PROBLEM DESCRIPTION: Check every line of the data below for the word "atom". Copy the ones that have it.

── RECORDS FOR PROCESSING

## Sr2FePbO6 in P21/c, no. 14, H_i× defect, 40-atom supercell, referenced to the pure elements
r²SCAN+rVV10 results
remark: not the ground state; doubtful: it includes the strain energy of another functional's geometry
E_f: -0.8 eV

## RuIr6Ga in P4/mmm, no. 123, B_i× defect, 32-atom supercell, referenced to the pure elements
DFT (LDA) results
remark: doubtful: it includes the strain energy of another functional's geometry
E_f: 0.2 eV

## InGa5N5As in Cm, no. 8, V_N× defect (site 4 of 5), 36-atom supercell, referenced to the pure elements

────

ANSWER TO THIS EXERCISE:
## Sr2FePbO6 in P21/c, no. 14, H_i× defect, 40-atom supercell, referenced to the pure elements
## RuIr6Ga in P4/mmm, no. 123, B_i× defect, 32-atom supercell, referenced to the pure elements
## InGa5N5As in Cm, no. 8, V_N× defect (site 4 of 5), 36-atom supercell, referenced to the pure elements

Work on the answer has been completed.